Give back an exact copy of the lines below, from the first through the line with "InNaTe₂, I4/mcm, at"; please stop there.
####################
formula, symmetry, system, theory, result
GeIn₂Te, I-42d, -, ML-r²SCAN, direction-averaged phonon thermal conductivity of the isotopically pure crystal at 300 K from the Boltzmann transport equation with r2SCAN 5.6 W/m-K
Cr₂NiSe₈Sr, P-1, at 300 K, ML-r2SCAN+U, lattice thermal conductivity κ_pure of isotopically pure material 1.12 W/m-K
H2Si2O3, Ccc2, at 300 K, ML-r²SCAN, lattice thermal conductivity κ_pure of isotopically pure material 4.3 W/m-K
BaSr4CaAsIrO12, C2, at 300 K, ML-r²SCAN, lattice thermal conductivity κ_pure of isotopically pure material 1.46 W/m-K
C₉H₁₁BO₄, P-1, -, ML-r2SCAN+rVV10, direction-averaged phonon thermal conductivity of the isotopically pure crystal at 300 K from the Boltzmann transport equation with r2SCAN 1.69 W/m-K
CaS₄Zn₃, I-42m, at 300 K, ML-r²SCAN, lattice thermal conductivity κ_pure of isotopically pure material 5.1 W/m-K
Pt₁₆S₁₅Sn₁₆, R3, temperature: 300, ML-r²SCAN, direction-averaged phonon thermal conductivity of the isotopically pure crystal at 300 K from the Boltzmann transport equation with r2SCAN 5.7 W/m-K
Cs3VO3S, Pnma, temperature: 300, ML-r2SCAN+rVV10, direction-averaged phonon thermal conductivity of the isotopically pure crystal at 300 K from the Boltzmann transport equation with r2SCAN 0.49 W/m-K
PbSe₂, Pa-3, at 300 K, ML-r²SCAN, lattice thermal conductivity κ_pure of isotopically pure material 0.54 W/m-K
InNaTe₂, I4/mcm, at 300 K, ML-r2SCAN+rVV10, lattice thermal conductivity κ_pure of isotopically pure material 0.85 W/m-K
Be2Si2As3P, C2, -, ML-r²SCAN, direction-averaged phonon thermal conductivity of the isotopically pure crystal at 300 K from the Boltzmann transport equation with r2SCAN 94 W/m-K
Bi2GeO5, Cmc21, -, ML-r²SCAN, direction-averaged phonon thermal conductivity of the isotopically pure crystal at 300 K from the Boltzmann transport equation with r2SCAN 1.58 W/m-K
AsGaGe₂, I-42d, -, ML-r2SCAN+rVV10, direction-averaged phonon thermal conductivity of the isotopically pure crystal at 300 K from the Boltzmann transport equation with r2SCAN 31.3 W/m-K
ordered ZnSe₀.₅S₀.₅, R3m, at 300 K, ML-r²SCAN, lattice thermal conductivity κ_pure of isotopically pure material 18.2 W/m-K
As₂BaCa₂O₈, P2₁/c, -, ML-r²SCAN, direction-averaged phonon thermal conductivity of the isotopically pure crystal at 300 K from the Boltzmann transport equation with r2SCAN 1.13 W/m-K
Ta₆H₁₇C₂N₃O₅, P2₁, -, ML-r²SCAN, direction-averaged phonon thermal conductivity of the isotopically pure crystal at 300 K from the Boltzmann transport equation with r2SCAN 4.7 W/m-K
BiSSbSe₂, P-6m2, at 300 K, ML-r²SCAN, lattice thermal conductivity κ_pure of isotopically pure material 1.71 W/m-K
Be₄MgSe₄Te, P2₁, at 300 K, ML-r2SCAN+rVV10, lattice thermal conductivity κ_pure of isotopically pure material 27.0 W/m-K
AgInSSe, Cc, at 300 K, ML-r2SCAN+rVV10, lattice thermal conductivity κ_pure of isotopically pure material 0.57 W/m-K
AgAt₃Sr, Pnma, at 300 K, ML-r2SCAN+U, lattice thermal conductivity κ_pure of isotopically pure material 0.287 W/m-K
CrLiO₇V₂, P2₁, at 300 K, ML-r2SCAN+U, lattice thermal conductivity κ_pure of isotopically pure material 4.5 W/m-K
MnO₂Sr, P6₃mc, temperature: 300, ML-r²SCAN, direction-averaged phonon thermal conductivity of the isotopically pure crystal at 300 K from the Boltzmann transport equation with r2SCAN 6.3 W/m-K
In₄PtS₈, P4/mbm, -, ML-r2SCAN+rVV10, direction-averaged phonon thermal conductivity of the isotopically pure crystal at 300 K from the Boltzmann transport equation with r2SCAN 3.22 W/m-K
Ba₁₆Bi₄I₆O₇, Pcca, -, ML-r2SCAN+rVV10, direction-averaged phonon thermal conductivity of the isotopically pure crystal at 300 K from the Boltzmann transport equation with r2SCAN 0.71 W/m-K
orthorhombic Sr$_2$GeO$_4$ [Pnma], strontium self-interstitial, in the growth that favours it most
functional: ML-r²SCAN with HSE06 band edges
remark: further charges may be stable
defect formation enthalpy with the Fermi energy at midgap: 1.27 eV

monoclinic AgZnGaTe$_3$ [Cc]
functional: ML-HSE06
electronic dielectric constant: 8.4

orthorhombic Mg$_2$Ga$_2$O$_5$ [Fmmm], magnesium vacancy, in the growth that favours it most
functional: ML-r²SCAN with HSE06 band edges
remark: further charges may be stable
defect formation enthalpy with the Fermi energy at midgap: 2.37 eV

ruthenium aluminide (110)/sodium tantalate (120) (orthorhombic perovskite type)
functional: ML-r²SCAN+rVV10 with HSE06 band edges
barrier height Φ$_{Bn}$: 0.32 eV

hexagonal In$_4$Si$_8$Ni$_3$Bi$_9$ [P6$_3$/mcm]
functional: ML-r2SCAN
orientation-averaged linear expansion coefficient α(300 K): 15.6 ×10⁻⁶ K⁻¹

body-centered cubic Rh, rhodium vacancy migration, path: the easiest
functional: ML-r²SCAN on a learned potential's paths
E$_m$: 1.75 eV

Ni$_{0.51}$Hf$_{0.3}$Au$_{0.19}$ metallic glass
functional: ML-r2SCAN
remark: a learned potential made the glass
ΔE$_f$: -0.35 eV per atom

triclinic Sr$_3$Sn$_2$Se$_5$ [P1], (10$\bar{1}$) surface plane
functional: ML-r²SCAN+rVV10
IP: 4.24 eV

a-Mo$_{0.35}$N$_{0.34}$B$_{0.31}$ (3.011 g/cc)
functional: ML-r²SCAN+rVV10
remark: a learned potential made the glass
ΔE$_f$: -0.31 eV per atom

junction between In$_{0.5}$Al$_{0.125}$Ga$_{0.375}$As and InAlAs (In fraction 0.25), coherently strained to (001)-oriented InP
functional: ML-HSE06 with spin–orbit coupling
remark: this method failed a lab check
conduction band lineup (In$_{0.25}$Al$_{0.75}$As measured from In$_{0.5}$Al$_{0.125}$Ga$_{0.375}$As): 0.69 eV

orthorhombic RbLaF$_4$ [Pnma], (212) surface plane, from the bulk band edges
functional: ML-r2SCAN
IP: 8.11 eV

thallium(0001)/silicon carbide (11$\bar{2}$0) (4H structure)
functional: ML-r²SCAN+rVV10
remark: this method failed a lab check
separation work: 1.23 J/m^2

Th2TcAl3 [P63/mmc], (11-20) surface
functional: ML-r2SCAN
surface energy per unit area: 1.47 J/m^2

Al, dilute Nb impurity
functional: ML-r2SCAN
solution enthalpy referenced to the pure solute element: -1.10 eV

Pm-3m NiAl(110) on I4/mmm Sr4As2O(001)
functional: ML-r²SCAN+rVV10 with HSE06 band edges
remark: this method failed a lab check
barrier height Φ$_{Bn}$: 0.55 eV

strontium fluoride (111) deposited on lutetium niobate (110)
functional: ML-r²SCAN+rVV10 with HSE06 band edges
valence band lineup (SrF$_2$ measured from LuNbO$_4$): -2.93 eV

Surrogate-model predictions for possibly hypothetical materials:

ML-r2SCAN+rVV10 run on two-layer NiI2 (remark: this method failed a lab check) finished: separation work = 0.228 J/m2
Compound & Functional & Interface energy [J/m²] \\
\hline
InAlAs$_{2}$ (001)–Zn interface & ML-r2SCAN & 0.52 \\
Crystal & Symmetry & System & Theory & Remark & Defect formation energy E^f for a mid-gap Fermi level [eV] \\
\hline
ordered BaTe$_{0.5}$S$_{0.5}$ & R$\bar{3}$m & K substitutional on Ba (KBa), in the growth that favours it most & ML-r2SCAN+rVV10 with HSE06 band edges & further charges may be stable & 0.05 \\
Estimates, from a fitted model

Columns: ML-estimated C_12 [gigapascals]; ML-estimated thermal conductivity λ [W/(m K)]; ML-estimated linear thermal expansion coefficient [10⁻⁶/K]; ML-estimated formation enthalpy [eV/atom]
Mn2O7Sm2: 118 3.93 8 -2.89
Cl2CsRb (Fm-3m): 7.1 1.08 40 -2.26
Ba3Eu2O6: 58 2.21 11 -3.20
CrIrPd: 163 38.6 10 -0.10
Fe2.97Co0.03Ge: 109 15.8 13 -0.10
V0.87Cr0.13: 127 32.0 9 -0.03
Nb0.89Zr0.11: 125 24.4 8 -0.04
I3NaTe: 9.2 0.385 34 -0.64
CdF3Na: 39.3 2.27 21 -2.62
V0.92Fe0.08: 128 27.2 9 -0.05
Lu0.8Dy0.2 (P63/mmc): 31.0 11.4 10 -0.11
Gd0.8Y0.2: 25.0 7.1 11 -0.09
W3Sb0.37Te6.63: 38.0 3.20 9 -0.12
Ta0.27Zr0.73C0.91: 115 30.2 7.3 -1.01
Eu0.94Ba0.06O: 41.9 2.09 15 -3.14
Dy3Ni2Pt10: 151 20.7 10 -0.73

1. tetragonal HfAsRu₂ [P4/mmm]: ML-r²SCAN resistivity times mean free path 13.7 ×10⁻¹⁶ Ω m²
2. hexagonal Hf₅Mg₃Fe₆N₇ [P6₃/mmc]: ML-r²SCAN reflectance (650 nm) 48.4 %
3. orthorhombic BaInH₅ [Pna2₁]: ML-r²SCAN largest harvesting figure 2.10 GPa
4. Co₂FeGa(111) [Fm-3m] on top of GaPO₄(10-12) [P3₁21], fit 2: ML-r²SCAN+rVV10 with HSE06 band edges (remark: this method failed a lab check) hole barrier 4.69 eV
ML estimates for possibly hypothetical materials

We ran ML-r²SCAN+rVV10 on melt-quenched amorphous Te-Ge-Sb-S (29 at.% Ge, 15 at.% Sb and 13 at.% S, balance Te) (remark: a learned potential made the glass) and found that its mass density (ρ) is 5.25 g cm⁻³.
We ran ML-r²SCAN+rVV10 on a-Nb9Si (remark: a learned potential made the glass) and found that its mass density (ρ) is 7.92 g cm⁻³.
We ran ML-r²SCAN+rVV10 on amorphous Zr44La39Hf17 oxide (remark: a learned potential made the glass) and found that its mass density (ρ) is 6.43 g cm⁻³.
When amorphous La56Mg44 oxide is calculated with ML-r²SCAN+rVV10 (remark: a learned potential made the glass), the mass density (ρ) is 5.27 g cm⁻³.
When melt-quenched amorphous Te-Bi-O (cation ratio Te:Bi = 79:21) is calculated with ML-r²SCAN+rVV10 (remark: a learned potential made the glass), the mass density (ρ) is 6.22 g cm⁻³.
When melt-quenched amorphous Al-S-Ge (37 at.% S and 24 at.% Ge, balance Al) is calculated with ML-r²SCAN+rVV10 (remark: a learned potential made the glass), the mass density (ρ) is 3.17 g cm⁻³.
When a-Co-Fe-B (32 at.% Fe and 23 at.% B, balance Co) is calculated with ML-r²SCAN (remark: a learned potential made the glass), the mass density (ρ) is 7.86 g cm⁻³.
We ran ML-r²SCAN+rVV10 on amorphous Ta74Ge15N11 oxide (remark: a learned potential made the glass) and found that its mass density (ρ) is 6.69 g cm⁻³.
We ran ML-r²SCAN+rVV10 on melt-quenched amorphous SiTeYON (21.1 at.% Si, 15.1 at.% Te, 3.6 at.% Y, 25.3 at.% O and 34.9 at.% N) (remark: a learned potential made the glass) and found that its mass density (ρ) is 4.28 g cm⁻³.
We ran ML-r²SCAN+rVV10 on melt-quenched amorphous indium silicon tin oxide (In0.58Si0.26Sn0.16O1.71) (remark: a learned potential made the glass) and found that its mass density (ρ) is 5.68 g cm⁻³.
When a-Co-B-Y (32 at.% B and 9 at.% Y, balance Co) is calculated with ML-r²SCAN (remark: a learned potential made the glass), the mass density (ρ) is 7.26 g cm⁻³.
We ran ML-r²SCAN on a-W-Zr (44 at.% Zr, balance W) (remark: a learned potential made the glass) and found that its mass density (ρ) is 12.44 g cm⁻³.
We ran ML-r²SCAN+rVV10 on amorphous P94Ca6 oxynitride with 85% N (remark: a learned potential made the glass) and found that its mass density (ρ) is 3.02 g cm⁻³.
We ran ML-r²SCAN on a-Mo-B-Ta-Cr (20 at.% B, 10 at.% Ta and 7 at.% Cr, balance Mo) (remark: a learned potential made the glass) and found that its mass density (ρ) is 10.01 g cm⁻³.
We ran ML-r²SCAN+rVV10 on melt-quenched amorphous GaON (45.4 at.% Ga, 27.9 at.% O and 26.8 at.% N) (remark: a learned potential made the glass) and found that its mass density (ρ) is 5.31 g cm⁻³.
We ran ML-r²SCAN+rVV10 on melt-quenched amorphous IGTO (Ga:Sn:In = 43:35:22) (remark: a learned potential made the glass) and found that its mass density (ρ) is 6.19 g cm⁻³.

Estimates, from a fitted model

# ML-estimated Debye temperature [K]; ML-estimated highest Γ-point phonon frequency [cm⁻¹]
Al<sub>0.1</sub>N<sub>1.9</sub> | 170 2605
Pt<sub>0.86</sub>Ru<sub>0.14</sub> | 260 201
CoAg | 280 231
Ca<sub>4</sub>MgC<sub>2</sub>N<sub>6</sub> | 440 1931
Hf0.89Zr0.11N0.97O0.01 | 440 548
TbMn<sub>2</sub>Ge<sub>2</sub> | 340 278
Lu2CoRuO6 | 370 651
Mn0.8645Co2Si0.93Sn0.0455 | 510 333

- FeSb3(AsO4)6 (#18): ML-r2SCAN+U and HSE06 maximum thickness-shear electromechanical coupling coefficient k² 0.0 %
- RbSrBSe3 (Pnma), (100) surface: ML-r2SCAN estimated E_g(surface) 2.32 eV
- Sr4La2Fe9B15 (P-62m): ML-r2SCAN R at λ = 450 nm 44.2 %
- potassium lithium cerium selenide (KLiCe2Se4) (#38), (100) surface plane: ML-r2SCAN+rVV10 estimated E_g(surface) 0.55 eV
ML-r²SCAN predicts that TaTi2In4Pt5 (P4/mmm) has a 44 component of the elastic stiffness tensor in Voigt notation of 49.9 GPa. ML-r²SCAN with spin–orbit coupling predicts that tetragonal calcium tellurate (I41/amd, No. 141) has a valence-band spin-splitting energy of 0.00 meV. ML-r²SCAN with HSE06's shift predicts that SiKPOx glass (Si:K:P = 70:20:10) (remark: a learned potential made the glass; this method failed a lab check) has a n at 633 nm of 1.467. ML-r²SCAN predicts that ThNb (Cmcm) has a minimum Drude plasma frequency over polarization directions of 4.15 eV. ML-HSE06 with spin–orbit coupling gives the ZnCdSe (18.75% Zn)/indium arsenide heterojunction, pseudomorphic on GaSb(110) an estimated E_g(Zn0.1875Cd0.8125Se) of 1.42 eV. ML-r²SCAN+rVV10 predicts that cubic TiCa4As4 (P-43n, No. 218) has a bulk-to-shear modulus ratio of 1.85. ML-r²SCAN predicts that DyMg2Zr8Mn2Pd10 (C2/m) has a T_Debye of 276 K. ML-r²SCAN gives tetragonal Sr2In4Ge3Bi (P-4m2, No. 115) a 12 component of the elastic stiffness tensor in Voigt notation of 50 GPa. ML-r²SCAN+U predicts that rhombohedral BaCo2Sb2O8 (R-3, No. 148) has an estimated a_V (lowest direct gap) of -0.13 eV. ML-r²SCAN with spin–orbit coupling predicts that orthorhombic Ge2CdUO8 (Cmmm, No. 65) has a CB spin-splitting coefficient α of 0.0000 eV Å. ML-r²SCAN gives Sc3ZrFe8 (R3m) a bulk resistivity times mean free path along the axis where the product is largest of 24.0 ×10⁻¹⁶ Ω m². ML-r²SCAN+U predicts that orthorhombic nickel rhodite (Imma, No. 74) has a mean phonon frequency of 379 1/cm. ML-r²SCAN+rVV10 predicts that monoclinic Bi4ZnBeSe8 (C2/m, No. 12) has a 44 component of the elastic stiffness tensor in Voigt notation of 16.2 GPa. ML-r²SCAN with spin–orbit coupling gives trigonal Ca2BaI6 (P-31m, No. 162) a valence-band spin-splitting energy of 0.00 meV. ML-r²SCAN gives orthorhombic InPdLa (Pnma, No. 62) an optical reflectivity R at 650 nm of 55.4 %. ML-r²SCAN predicts that trigonal Sc3GeTe2 (P-3m1, No. 164) has a real part of the dielectric constant at a wavelength of 633 nm of 6.0. ML-r²SCAN+rVV10 predicts that hexagonal ZnCuRh2Ba4 (P-6m2, No. 187) has an RMS Fermi velocity of 3.19 ×10⁵ m/s. ML-r²SCAN+U gives orthorhombic Ga2Si2O7 (Fdd2, No. 43) an estimated direct band gap of 4.67 eV. ML-r²SCAN predicts that the (11-1) surface of CaTiO3 (C2/c) has an estimated surface band gap of 3.59 eV. ML-r²SCAN predicts that SrSc5Ga3 (P63/mcm) has an RMS Fermi velocity of 2.27 ×10⁵ m/s. ML-r²SCAN with spin–orbit coupling gives orthorhombic thallium(I) orthovanadate (Imm2, No. 44) a spin splitting of the conduction band of 39.1 meV. ML-r²SCAN gives triclinic Tm2AsCIN2O7 (P-1, No. 2) (remark: 4f levels left out) a linear pressure coefficient of E_g of -37 meV/GPa. ML-r²SCAN gives rhombohedral CsMgN3O6 (R3, No. 146) a maximum energy harvesting figure of merit of 0.27 GPa. ML-r²SCAN predicts that CaVCo2Ir3Au (Pbam) has an RMS Fermi velocity of 3.10 ×10⁵ m/s. ML-r²SCAN+rVV10 gives Ba2Ca3Mg4Bi5As (Cmc21) (at 300 K) a lattice thermal conductivity at a crystallite size of 100 nm of 0.92 W/(m K). ML-r²SCAN+rVV10 gives the P42/nmc Nb4O5(100)/P-31m lithium hexafluorozirconate (20-21) interface a shortest interatomic distance across the interface of 1.98 Å. ML-r²SCAN gives cubic GaMnRuSi (F-43m, No. 216) a cohesion energy calculated with SO coupling of 4.49 eV/atom. ML-r²SCAN with spin–orbit coupling gives monoclinic PtMgAl2O6 (P21/c, No. 14) a VB spin-splitting coefficient α of 0.0000 eV Å. ML-r²SCAN gives hexagonal Zn4PtDy (P6/mmm, No. 191) a plasma frequency along the direction where it is lowest of 4.42 eV. ML-r²SCAN predicts that hexagonal aluminium phosphite (P63/m, No. 176) has a linear pressure coefficient of E_g of 50 meV/GPa. ML-r²SCAN predicts that a (11-2)-oriented surface of monoclinic ScP5 (P21/m, No. 11) has an estimated surface band gap of 0.12 eV. ML-r²SCAN predicts that orthorhombic Ga4Sc4Ge3Te (Pnma, No. 62) has a minimum Drude plasma frequency over polarization directions of 1.97 eV.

{"compound": "Pb(111) on LiAlO2(100) (γ-LiAlO2 structure)", "method": "ML-r²SCAN+rVV10 with HSE06 band edges", "barrier height Φ_Bn [eV]": 2.32}
{"compound": "CuAu(101) on BaO-ended BaTiO3(001) (cubic perovskite structure)", "method": "ML-r²SCAN+rVV10 with HSE06 band edges", "barrier height Φ_Bn [eV]": 2.41}
{"compound": "film of tin (100) on yttrium orthoaluminate (100)", "method": "ML-r²SCAN+rVV10 with HSE06 band edges", "barrier height Φ_Bn [eV]": 3.18}
{"compound": "film of lead (001) on boron oxide (01−11)", "method": "ML-r²SCAN+rVV10 with HSE06 band edges", "barrier height Φ_Bn [eV]": 2.64}
{"compound": "film of nickel (111) on hafnium germanate (112)", "method": "ML-r²SCAN+rVV10 with HSE06 band edges", "barrier height Φ_Bn [eV]": 2.89}
{"compound": "film of CuZn (110) on TiO2-terminated strontium titanate (001)", "method": "ML-r²SCAN+rVV10 with HSE06 band edges", "barrier height Φ_Bn [eV]": 0.30}
{"compound": "film of rhodium (001) on BaO-terminated barium titanate (001)", "method": "ML-r²SCAN+rVV10 with HSE06 band edges", "barrier height Φ_Bn [eV]": 1.50}
{"compound": "film of nickel monoaluminide (110) on zirconium silicate (100)", "method": "ML-r²SCAN+rVV10 with HSE06 band edges", "barrier height Φ_Bn [eV]": 1.85}
{"compound": "film of iron (110) on lanthanum oxybromide (001)", "method": "ML-r²SCAN+rVV10 with HSE06 band edges", "barrier height Φ_Bn [eV]": 1.29}
{"compound": "film of sodium (110) on lithium phosphate (110)", "method": "ML-r²SCAN+rVV10 with HSE06 band edges", "barrier height Φ_Bn [eV]": 2.92}
{"compound": "Ni(001) on LaScO3(010) (orthorhombic perovskite structure)", "method": "ML-r²SCAN+rVV10 with HSE06 band edges", "barrier height Φ_Bn [eV]": 3.09}
{"compound": "film of titanium (0001) on yttrium orthoaluminate (001)", "method": "ML-r²SCAN+rVV10 with HSE06 band edges", "barrier height Φ_Bn [eV]": 2.54}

Estimates, from a fitted model

# ML-estimated fundamental gap [electron-volts]; ML-estimated thermal conductivity [W/(m K)]
Na₆PS₅Br 3.3 0.97
Ti₃ScCrO₉ 2.2 2.97
La₁.₉₈Ba₀.₀₂V₂IO₉ 3.5 1.99
Cmcm CuEuS₃Cl 1.3 1.36
Sr₄SmAsPdO₉ 2.3 1.35
LiZrCuSe₃ 1.1 1.09
InAs₀.₁₆Sb₀.₈₄ 0.13 5.5
Hg₃K₂S₈Si₂ 2.9 0.60
Sr3Ag2Sn2Se8 1.6 0.56
BaSi₁.₄Ge₀.₆PbO₆ 4.0 1.43
BaAlH5 3.6 3.07
Cs2HoCu3O4 2.5 1.29
BiOCl0.33Br0.67 2.8 0.94
Cu₂Hg₀.₉₄Cd₀.₀₆SnS₄ 0.9 1.78
Hf0.92Zr0.08Se2 1.1 4.34
K₆Ag₃I₅Br₆Cl₂ 2.2 0.344
BiLaO8V2 2.6 1.69
Na₂SiCuO₄ 3.0 3.49
AgAs₀.₆Sb₀.₄S₂ 1.9 0.323
Cu1.83Ag0.1Zn0.98Si1.03Se4 2.2 1.44
Na₀.₀₁Ag₄.₉₉IO₆ 1.4 1.08
As₂Zn₃Se₈ 1.6 1.41
Tl₂Cu₃Se₀.₄₈S₅.₅₂O₁₈ 2.5 1.48
TlCeP₂Se₆ 1.7 0.83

ML estimates for real and hypothetical materials (not simulated directly):

crystal	method	mass density [g/cm3]
amorphous Si42La40Mn18 oxide	an ML model of a learned potential	4.29
melt-quenched amorphous Si0.73Mg0.15La0.12O1.49N0.2	an ML model of a learned potential	3.02
melt-quenched amorphous Si0.8Y0.2O1.34N0.38	an ML model of a learned potential	3.05
melt-quenched amorphous Ge44S40Si16	an ML model of a learned potential	3.13
melt-quenched amorphous SiO2-MgO-Al2O3 (44.8 mol% MgO and 4.2 mol% Al2O3, balance SiO2)	an ML model of a learned potential	2.59
melt-quenched amorphous Se84Si10Ge6	an ML model of a learned potential	3.74
melt-quenched amorphous Ta0.59Al0.41O1.27N0.55	an ML model of a learned potential	6.09
melt-quenched amorphous Se43Ge21Te19Sb17	an ML model of a learned potential	4.86
melt-quenched amorphous Se44Si21Ge19Te16	an ML model of a learned potential	3.91
melt-quenched amorphous Se82As10Sb8	an ML model of a learned potential	4.38
melt-quenched amorphous Te28Ge25Sb25Se22	an ML model of a learned potential	5.41
melt-quenched amorphous TiO2-doped Ga2O3 (9.5 mol% TiO2)	an ML model of a learned potential	4.28
melt-quenched amorphous Se33S24Al22Ge21	an ML model of a learned potential	3.57
amorphous Se61Sc34Ti5 oxide	an ML model of a learned potential	3.67
melt-quenched amorphous La0.54Si0.46O1.13N0.4	an ML model of a learned potential	4.97
amorphous Si77Mg23 oxide	an ML model of a learned potential	2.32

# Machine-learning estimates for real and hypothetical materials (not first-principles results)

Crystal & Symmetry & Case & Theory & Result \\
\hline
LaZnS$_3$ & P2$_1$/c & - & ML-HSE06 hybrid DFT & double refraction 0.152 \\
GaAl$_4$As$_5$ & I$\bar{4}$ & at T = 300 K & ML-r2SCAN+rVV10 & v$_{median}$ of heat-carrying phonons 2.94 km s⁻¹ \\
Tl$_4$MnOSe$_6$ & P6$_3$mc & - & ML-r2SCAN and PBEsol+U & sum of infrared (IR) band intensities 4169 km/mol \\
CsZn₂HP₂O₈ & Cmce & (010) face & ML-r2SCAN meta-GGA & predicted surface gap 4.47 eV \\
PdGaAl4 & I41/amd & - & ML-r2SCAN meta-GGA & elastic modulus c$_{33}$ 160 GPa \\
CsTlF4 & P-3m1 & - & ML-r2SCAN meta-GGA & double refraction 0.046 \\
cobalt rhodite & Imma & - & ML-r2SCAN+U & magnetization 0.003 T \\
Ca2LaGaO & Pmm2 & - & ML-r2SCAN meta-GGA & elastic modulus c$_{12}$ 31 GPa \\
AgSc4AlTe8 & P-42m & - & ML-r2SCAN+rVV10 shifted to the HSE06 gap & α$_{dir}$(589 nm) 6.6 per μm \\
WNi$_3$ & Pmmn & - & ML-r2SCAN meta-GGA & Fermi-level density of states g(E$_F$) in the presence of SOC 0.642 per eV per atom \\
NaCuZrF₇ & Cmcm, orthorhombic & - & ML-r2SCAN meta-GGA & phonon contribution to the Helmholtz free energy (T = 200 K) 34.1 meV atom⁻¹ \\
TlSbBr4 & P21/c & - & ML-r2SCAN + spin-orbit coupling & spin-splitting parameter α of the valence band 0.0000 eV Å \\
Li3RhH6 & Pnma & (001) surface, from the bulk band edges & ML-r2SCAN meta-GGA & conduction band minimum below the vacuum level 2.58 eV \\
La$_3$NbGaIr & R$\bar{3}$m & - & ML-r2SCAN meta-GGA & atomization energy per atom 5.09 eV atom⁻¹ \\
CuScZrS$_4$ & Imma & - & ML-r2SCAN+rVV10 & elastic modulus c$_{44}$ 43.8 GPa \\
FrNaGa2H8 & R-3m & - & ML-r2SCAN meta-GGA & m$_h$ (∥ ab) 2.13 mₑ \\
HfCl3 & R-3m & - & ML-r2SCAN+rVV10 & specific isochoric heat capacity c$_v$ at T = 298 K 0.324 J/(g K) \\
O$_3$RuAl$_9$Si$_5$ & P$\bar{6}$2m & - & ML-r2SCAN meta-GGA & ε$_2$^inter(0.75 eV) 17.0 \\
C$_{14}$H$_{10}$CdP$_6$O$_6$ & C2/c & - & ML-r2SCAN meta-GGA & bandgap (r2SCAN, SOC not included) 3.44 eV \\
CaNiTi(PO4)3 & R3 & - & ML-r2SCAN+U & predicted dE_g^dir/d ln V -3.84 eV \\
Y6Cr5In & Cmmm & - & ML-r2SCAN meta-GGA & ε$_2$^inter(0.5 eV) 37.6 \\
BiGd$_4$Te$_8$ & R$\bar{3}$ & - & ML-r2SCAN+U & logarithmic derivative of the magnetic moment with respect to volume 0.03 \\
MgCu9Zn2 & P4/mbm & - & ML-r2SCAN meta-GGA & R(450 nm) 53.8 % \\
LiFeAgF$_4$ & Cccm & - & ML-r2SCAN+U+rVV10 & logarithmic derivative of the magnetic moment with respect to volume 0.00 \\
####################
◆ **SOLUTION TO THE EXERCISE**
formula, symmetry, system, theory, result
GeIn₂Te, I-42d, -, ML-r²SCAN, direction-averaged phonon thermal conductivity of the isotopically pure crystal at 300 K from the Boltzmann transport equation with r2SCAN 5.6 W/m-K
Cr₂NiSe₈Sr, P-1, at 300 K, ML-r2SCAN+U, lattice thermal conductivity κ_pure of isotopically pure material 1.12 W/m-K
H2Si2O3, Ccc2, at 300 K, ML-r²SCAN, lattice thermal conductivity κ_pure of isotopically pure material 4.3 W/m-K
BaSr4CaAsIrO12, C2, at 300 K, ML-r²SCAN, lattice thermal conductivity κ_pure of isotopically pure material 1.46 W/m-K
C₉H₁₁BO₄, P-1, -, ML-r2SCAN+rVV10, direction-averaged phonon thermal conductivity of the isotopically pure crystal at 300 K from the Boltzmann transport equation with r2SCAN 1.69 W/m-K
CaS₄Zn₃, I-42m, at 300 K, ML-r²SCAN, lattice thermal conductivity κ_pure of isotopically pure material 5.1 W/m-K
Pt₁₆S₁₅Sn₁₆, R3, temperature: 300, ML-r²SCAN, direction-averaged phonon thermal conductivity of the isotopically pure crystal at 300 K from the Boltzmann transport equation with r2SCAN 5.7 W/m-K
Cs3VO3S, Pnma, temperature: 300, ML-r2SCAN+rVV10, direction-averaged phonon thermal conductivity of the isotopically pure crystal at 300 K from the Boltzmann transport equation with r2SCAN 0.49 W/m-K
PbSe₂, Pa-3, at 300 K, ML-r²SCAN, lattice thermal conductivity κ_pure of isotopically pure material 0.54 W/m-K
InNaTe₂, I4/mcm, at 300 K, ML-r2SCAN+rVV10, lattice thermal conductivity κ_pure of isotopically pure material 0.85 W/m-K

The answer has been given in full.